* EXERCISE REQUIREMENTS:
Find the line in the entries below that contains "When L10 PdPt". Repeat it exactly, and every line after it through the line that contains "We ran r2SCAN, from the Fermi surface on Sc5MgAl4".
(INPUT RECORDS Opens)
Computed values

When NbPt2 (#71) is calculated with r2SCAN, from the Fermi surface, the average plasma frequency is 6.33 eV.
When Li6Sr2Mg (#164) is calculated with r2SCAN, from the Fermi surface, the average plasma frequency is 3.61 eV.
When L10 PdPt is calculated with r2SCAN+rVV10, from the Fermi surface, the average plasma frequency is 7.51 eV.
We ran r2SCAN+rVV10, from the Fermi surface on Hf3ZnN (#221) and found that its average plasma frequency is 4.03 eV.
We ran r2SCAN, from the Fermi surface on Sc5MgAl4 (#123) and found that its average plasma frequency is 3.02 eV.
When Ti3Ni4Zn (R-3m) is calculated with r2SCAN, from the Fermi surface, the average plasma frequency is 2.97 eV.
We ran r2SCAN, from the Fermi surface on Hf2ZnN (Cmcm) and found that its average plasma frequency is 3.48 eV.
We ran a sum over the Fermi surface (r2SCAN on LDA's structure, without spin-orbit coupling) on Ti6IrGa (#200) and found that its average plasma frequency is 3.14 eV, its ωp,min over all directions is 3.14 eV, its largest principal plasma frequency is 3.14 eV, its a-axis plasma frequency is 3.14 eV, its plasma frequency ωp along b is 3.14 eV and its unscreened plasma frequency along c is 3.14 eV.
We ran r2SCAN, from the Fermi surface on KBaBi2O6 (I-42m) and found that its average plasma frequency is 3.85 eV.
When Hf3C2O (Immm) is calculated with r2SCAN, from the Fermi surface, the average plasma frequency is 6.16 eV.
We ran r2SCAN, from the Fermi surface on W2NiB2 (Immm) and found that its average plasma frequency is 3.47 eV.
We ran r2SCAN+rVV10, from the Fermi surface on CsCd (#2) and found that its average plasma frequency is 1.73 eV.
We ran r2SCAN+rVV10, from the Fermi surface on Pt2Te (Fm-3m) and found that its average plasma frequency is 5.51 eV.
We ran r2SCAN, from the Fermi surface on InHf3N2 (#194) and found that its average plasma frequency is 2.96 eV.
When CaMo6Te8 (#148) is calculated with r2SCAN+rVV10, from the Fermi surface, the average plasma frequency is 1.12 eV.
When ordered NiSn0.25Ge0.75 (#44) is calculated with r2SCAN, from the Fermi surface, the average plasma frequency is 5.54 eV.
We ran r2SCAN, from the Fermi surface on YCu4Zn2 (I4/mmm) and found that its average plasma frequency is 5.53 eV.
We ran r2SCAN, from the Fermi surface on Hf3AlN (#63) and found that its average plasma frequency is 3.94 eV.
When Y3ZrN4 (#166) is calculated with r2SCAN, from the Fermi surface, the average plasma frequency is 4.00 eV.
When NiAs-type nickel monotelluride is calculated with r2SCAN+rVV10, from the Fermi surface, the average plasma frequency is 5.69 eV.
When Zr2Ir3Si5 (#72) is calculated with r2SCAN, from the Fermi surface, the average plasma frequency is 2.51 eV.
When Lu5Se4 (R-3m) is calculated with r2SCAN, from the Fermi surface, the average plasma frequency is 3.08 eV.
We ran r2SCAN, from the Fermi surface on Pt5HgP (#123) and found that its average plasma frequency is 4.39 eV.
We ran r2SCAN, from the Fermi surface on TiNi4Zn3 (#51) and found that its average plasma frequency is 3.50 eV.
(INPUT RECORDS Closes)
* RESULT OF THE TASK:
When L10 PdPt is calculated with r2SCAN+rVV10, from the Fermi surface, the average plasma frequency is 7.51 eV.
We ran r2SCAN+rVV10, from the Fermi surface on Hf3ZnN (#221) and found that its average plasma frequency is 4.03 eV.
We ran r2SCAN, from the Fermi surface on Sc5MgAl4 (#123) and found that its average plasma frequency is 3.02 eV.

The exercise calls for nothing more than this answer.